■ WHAT TO WORK ON: Up to and including the final line, retype each line of the records below, starting with the one that contains "O 4.304 8.371 29.183".

======== INPUT

O 8.933 8.957 28.245
O 1.457 0.277 28.588
O 3.74 5.312 28.677
Hf -0.05 9.779 28.745
O 4.78 2.973 28.778
O 7.867 4.342 28.789
Hf 5.912 4.923 28.929
Hf 3.128 9.987 28.892
O 0.582 3.033 29.121
Hf 10.159 4.685 29.063
O 1.636 8.53 29.052
O 6.943 -0.433 29.234
Hf 2.56 3.664 29.191
O 1.265 5.428 29.225
O 4.304 8.371 29.183
Hf 6.31 8.498 29.228
Hf 5.673 1.193 29.329
O 7.446 7.311 30.472
O 10.199 10.282 30.548
O 4.393 -0.098 30.631
O 2.802 2.411 30.737
O 5.32 4.848 30.816
H 7.225 2.266 30.862
O 9.782 5.142 30.942
H 2.614 6.963 31.143
O 6.039 8.957 31.548

A periodic cell (H6Hf39O89Si104), relaxed in r2SCAN:
238
Lattice="10.8885 0 0 0 10.8885 0 -0.3885 -0.5417 31.6355" pbc="T T T"
O 1.273 9.277 0.151
O 1.163 4.088 0.265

================

■ TASK RESPONSE:
O 4.304 8.371 29.183
Hf 6.31 8.498 29.228
Hf 5.673 1.193 29.329
O 7.446 7.311 30.472
O 10.199 10.282 30.548
O 4.393 -0.098 30.631
O 2.802 2.411 30.737
O 5.32 4.848 30.816
H 7.225 2.266 30.862
O 9.782 5.142 30.942
H 2.614 6.963 31.143
O 6.039 8.957 31.548

A periodic cell (H6Hf39O89Si104), relaxed in r2SCAN:
238
Lattice="10.8885 0 0 0 10.8885 0 -0.3885 -0.5417 31.6355" pbc="T T T"
O 1.273 9.277 0.151
O 1.163 4.088 0.265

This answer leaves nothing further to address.